> _BRIEF_
Which lines have the string "zinc"? Copy all of them from the entries below.

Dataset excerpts

◇ ◇ ◇ ◇ ◇

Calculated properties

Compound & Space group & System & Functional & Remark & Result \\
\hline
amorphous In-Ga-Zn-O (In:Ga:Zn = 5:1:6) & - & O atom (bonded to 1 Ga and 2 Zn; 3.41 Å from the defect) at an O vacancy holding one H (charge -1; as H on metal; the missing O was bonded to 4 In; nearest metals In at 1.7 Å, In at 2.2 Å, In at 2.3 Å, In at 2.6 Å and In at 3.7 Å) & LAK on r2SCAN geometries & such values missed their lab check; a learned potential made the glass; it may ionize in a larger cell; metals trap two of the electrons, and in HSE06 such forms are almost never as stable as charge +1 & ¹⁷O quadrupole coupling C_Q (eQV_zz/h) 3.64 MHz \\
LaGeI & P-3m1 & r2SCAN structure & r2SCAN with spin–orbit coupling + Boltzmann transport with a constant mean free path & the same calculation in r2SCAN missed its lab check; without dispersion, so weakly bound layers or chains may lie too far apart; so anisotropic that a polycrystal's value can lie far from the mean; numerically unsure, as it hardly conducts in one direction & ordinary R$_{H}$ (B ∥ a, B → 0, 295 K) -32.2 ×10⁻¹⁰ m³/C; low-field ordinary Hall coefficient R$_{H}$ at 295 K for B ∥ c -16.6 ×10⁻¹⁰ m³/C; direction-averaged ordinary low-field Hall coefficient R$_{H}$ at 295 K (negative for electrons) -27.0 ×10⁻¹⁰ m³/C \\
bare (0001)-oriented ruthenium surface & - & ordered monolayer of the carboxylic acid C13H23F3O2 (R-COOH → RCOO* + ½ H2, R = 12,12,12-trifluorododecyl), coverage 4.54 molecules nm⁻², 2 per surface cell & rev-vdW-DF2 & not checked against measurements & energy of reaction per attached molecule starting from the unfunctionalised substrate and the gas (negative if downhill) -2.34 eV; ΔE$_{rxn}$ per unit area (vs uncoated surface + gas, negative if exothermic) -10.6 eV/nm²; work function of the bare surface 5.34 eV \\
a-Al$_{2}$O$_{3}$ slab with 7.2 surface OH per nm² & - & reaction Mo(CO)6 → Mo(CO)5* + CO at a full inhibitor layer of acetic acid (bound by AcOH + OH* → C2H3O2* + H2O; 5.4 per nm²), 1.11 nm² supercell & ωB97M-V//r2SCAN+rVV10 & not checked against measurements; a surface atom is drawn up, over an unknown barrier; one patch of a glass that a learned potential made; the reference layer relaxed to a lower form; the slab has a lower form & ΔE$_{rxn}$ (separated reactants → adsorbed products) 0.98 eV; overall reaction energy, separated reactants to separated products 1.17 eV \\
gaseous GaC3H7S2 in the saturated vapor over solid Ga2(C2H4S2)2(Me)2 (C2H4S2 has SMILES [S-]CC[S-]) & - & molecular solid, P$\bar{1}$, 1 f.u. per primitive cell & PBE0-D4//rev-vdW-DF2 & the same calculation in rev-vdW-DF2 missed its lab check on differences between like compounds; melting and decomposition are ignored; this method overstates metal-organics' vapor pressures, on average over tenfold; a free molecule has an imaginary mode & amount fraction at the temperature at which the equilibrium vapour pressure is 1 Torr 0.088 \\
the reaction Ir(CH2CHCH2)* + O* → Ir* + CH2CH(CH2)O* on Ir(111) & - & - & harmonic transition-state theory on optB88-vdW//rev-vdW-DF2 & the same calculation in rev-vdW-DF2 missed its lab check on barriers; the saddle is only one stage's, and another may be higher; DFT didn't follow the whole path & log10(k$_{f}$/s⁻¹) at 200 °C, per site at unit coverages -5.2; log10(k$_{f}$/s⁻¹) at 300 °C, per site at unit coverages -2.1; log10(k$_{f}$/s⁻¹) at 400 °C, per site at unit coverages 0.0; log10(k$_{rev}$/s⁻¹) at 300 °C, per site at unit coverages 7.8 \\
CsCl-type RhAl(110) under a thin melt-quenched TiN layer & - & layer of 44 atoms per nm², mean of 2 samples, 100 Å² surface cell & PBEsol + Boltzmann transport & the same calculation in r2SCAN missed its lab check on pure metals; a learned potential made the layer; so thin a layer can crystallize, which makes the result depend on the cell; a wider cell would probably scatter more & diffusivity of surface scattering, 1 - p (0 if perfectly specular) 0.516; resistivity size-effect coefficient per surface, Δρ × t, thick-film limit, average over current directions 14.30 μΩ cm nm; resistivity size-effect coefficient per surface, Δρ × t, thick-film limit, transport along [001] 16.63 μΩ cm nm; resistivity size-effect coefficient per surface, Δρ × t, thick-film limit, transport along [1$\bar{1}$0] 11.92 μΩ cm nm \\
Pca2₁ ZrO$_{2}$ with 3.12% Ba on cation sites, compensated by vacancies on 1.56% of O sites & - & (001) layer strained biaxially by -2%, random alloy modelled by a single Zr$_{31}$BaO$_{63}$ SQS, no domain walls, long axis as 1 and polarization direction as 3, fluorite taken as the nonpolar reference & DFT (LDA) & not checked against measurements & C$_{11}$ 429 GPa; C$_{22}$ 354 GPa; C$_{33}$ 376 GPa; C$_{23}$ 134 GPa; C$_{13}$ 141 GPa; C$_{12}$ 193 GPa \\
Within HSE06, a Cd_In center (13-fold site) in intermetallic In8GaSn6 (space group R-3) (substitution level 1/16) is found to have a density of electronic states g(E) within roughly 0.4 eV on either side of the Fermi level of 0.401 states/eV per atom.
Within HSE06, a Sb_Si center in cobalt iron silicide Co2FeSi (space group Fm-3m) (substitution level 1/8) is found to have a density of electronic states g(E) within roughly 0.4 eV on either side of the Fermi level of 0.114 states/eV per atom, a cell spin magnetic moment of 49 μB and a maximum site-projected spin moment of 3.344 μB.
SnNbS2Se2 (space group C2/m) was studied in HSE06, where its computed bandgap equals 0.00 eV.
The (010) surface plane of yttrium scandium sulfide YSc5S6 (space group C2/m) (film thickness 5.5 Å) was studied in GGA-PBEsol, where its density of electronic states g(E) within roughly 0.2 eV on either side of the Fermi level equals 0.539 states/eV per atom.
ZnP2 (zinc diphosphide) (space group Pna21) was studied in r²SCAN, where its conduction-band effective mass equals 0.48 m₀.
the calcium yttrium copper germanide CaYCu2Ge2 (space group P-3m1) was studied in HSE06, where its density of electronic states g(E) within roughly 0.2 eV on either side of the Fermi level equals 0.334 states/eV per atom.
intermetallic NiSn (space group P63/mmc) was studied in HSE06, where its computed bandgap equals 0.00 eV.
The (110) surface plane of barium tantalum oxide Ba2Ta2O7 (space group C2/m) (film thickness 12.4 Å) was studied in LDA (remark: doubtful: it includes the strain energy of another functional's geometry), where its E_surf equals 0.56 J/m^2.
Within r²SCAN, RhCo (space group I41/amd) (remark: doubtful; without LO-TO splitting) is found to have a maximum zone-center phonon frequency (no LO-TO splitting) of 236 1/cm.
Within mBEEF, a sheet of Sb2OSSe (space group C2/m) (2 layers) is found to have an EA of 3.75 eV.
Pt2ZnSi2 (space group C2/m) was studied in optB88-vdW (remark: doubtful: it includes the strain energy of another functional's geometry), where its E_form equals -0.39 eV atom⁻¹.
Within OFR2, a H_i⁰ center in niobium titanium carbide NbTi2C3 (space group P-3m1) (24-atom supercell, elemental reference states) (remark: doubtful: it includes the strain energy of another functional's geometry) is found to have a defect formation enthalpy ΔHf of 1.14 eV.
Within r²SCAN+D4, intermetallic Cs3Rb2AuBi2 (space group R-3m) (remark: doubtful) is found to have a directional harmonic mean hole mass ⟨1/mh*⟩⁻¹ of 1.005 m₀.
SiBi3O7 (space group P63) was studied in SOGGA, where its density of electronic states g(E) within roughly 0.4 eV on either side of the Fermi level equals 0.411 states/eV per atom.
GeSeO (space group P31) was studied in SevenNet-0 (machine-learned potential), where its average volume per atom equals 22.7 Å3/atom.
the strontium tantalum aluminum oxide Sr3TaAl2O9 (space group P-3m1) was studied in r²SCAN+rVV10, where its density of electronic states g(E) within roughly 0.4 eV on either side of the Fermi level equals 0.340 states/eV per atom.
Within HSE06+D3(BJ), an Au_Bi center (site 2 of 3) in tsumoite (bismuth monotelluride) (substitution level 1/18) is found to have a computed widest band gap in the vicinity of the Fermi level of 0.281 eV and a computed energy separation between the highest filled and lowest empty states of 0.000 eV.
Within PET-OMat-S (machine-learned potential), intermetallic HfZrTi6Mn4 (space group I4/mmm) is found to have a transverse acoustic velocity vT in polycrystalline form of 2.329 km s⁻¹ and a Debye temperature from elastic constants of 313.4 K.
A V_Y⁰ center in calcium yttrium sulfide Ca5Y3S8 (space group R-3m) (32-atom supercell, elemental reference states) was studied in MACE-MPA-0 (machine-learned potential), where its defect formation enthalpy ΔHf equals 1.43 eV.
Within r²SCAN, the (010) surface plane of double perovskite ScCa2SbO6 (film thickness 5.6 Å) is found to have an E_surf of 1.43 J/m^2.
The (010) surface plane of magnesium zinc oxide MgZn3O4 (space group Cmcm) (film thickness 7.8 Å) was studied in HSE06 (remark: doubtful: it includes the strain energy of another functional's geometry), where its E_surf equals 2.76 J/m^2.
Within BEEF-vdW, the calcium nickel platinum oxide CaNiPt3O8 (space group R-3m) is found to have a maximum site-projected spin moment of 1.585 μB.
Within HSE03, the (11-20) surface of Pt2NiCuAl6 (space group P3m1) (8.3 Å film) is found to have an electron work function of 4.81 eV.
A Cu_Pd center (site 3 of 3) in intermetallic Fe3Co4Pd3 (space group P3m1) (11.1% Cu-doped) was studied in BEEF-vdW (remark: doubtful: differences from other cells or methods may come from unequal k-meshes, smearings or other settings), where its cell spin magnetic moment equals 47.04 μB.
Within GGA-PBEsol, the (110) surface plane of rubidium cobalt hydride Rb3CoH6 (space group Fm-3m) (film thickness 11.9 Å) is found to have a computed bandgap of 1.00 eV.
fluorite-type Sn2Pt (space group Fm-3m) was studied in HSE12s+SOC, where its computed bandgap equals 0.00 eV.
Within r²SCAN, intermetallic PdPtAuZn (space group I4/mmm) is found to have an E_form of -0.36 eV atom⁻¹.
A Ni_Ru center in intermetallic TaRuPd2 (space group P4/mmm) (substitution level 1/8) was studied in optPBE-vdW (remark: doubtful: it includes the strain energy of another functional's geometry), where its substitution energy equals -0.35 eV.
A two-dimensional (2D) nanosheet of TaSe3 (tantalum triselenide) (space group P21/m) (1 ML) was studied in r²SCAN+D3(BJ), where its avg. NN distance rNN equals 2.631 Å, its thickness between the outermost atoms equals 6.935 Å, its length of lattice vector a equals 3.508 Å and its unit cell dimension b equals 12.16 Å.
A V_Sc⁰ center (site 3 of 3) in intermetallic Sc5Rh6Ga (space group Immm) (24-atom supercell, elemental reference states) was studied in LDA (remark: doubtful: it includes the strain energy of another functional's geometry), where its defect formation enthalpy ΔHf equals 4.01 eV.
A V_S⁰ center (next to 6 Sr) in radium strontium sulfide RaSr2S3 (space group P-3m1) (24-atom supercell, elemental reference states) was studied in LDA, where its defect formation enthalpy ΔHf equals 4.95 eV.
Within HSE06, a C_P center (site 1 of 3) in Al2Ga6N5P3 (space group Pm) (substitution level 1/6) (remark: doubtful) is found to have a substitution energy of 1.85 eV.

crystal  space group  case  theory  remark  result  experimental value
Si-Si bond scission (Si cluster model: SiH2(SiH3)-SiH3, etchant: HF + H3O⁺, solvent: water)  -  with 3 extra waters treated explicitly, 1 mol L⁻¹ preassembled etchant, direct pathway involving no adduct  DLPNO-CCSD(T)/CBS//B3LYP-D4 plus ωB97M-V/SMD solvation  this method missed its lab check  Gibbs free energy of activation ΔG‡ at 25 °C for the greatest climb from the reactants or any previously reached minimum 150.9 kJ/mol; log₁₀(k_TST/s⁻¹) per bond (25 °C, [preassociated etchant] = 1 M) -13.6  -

◇ ◇ ◇ ◇ ◇

> _WRITTEN RESPONSE_
ZnP2 (zinc diphosphide) (space group Pna21) was studied in r²SCAN, where its conduction-band effective mass equals 0.48 m₀.
The (010) surface plane of magnesium zinc oxide MgZn3O4 (space group Cmcm) (film thickness 7.8 Å) was studied in HSE06 (remark: doubtful: it includes the strain energy of another functional's geometry), where its E_surf equals 2.76 J/m^2.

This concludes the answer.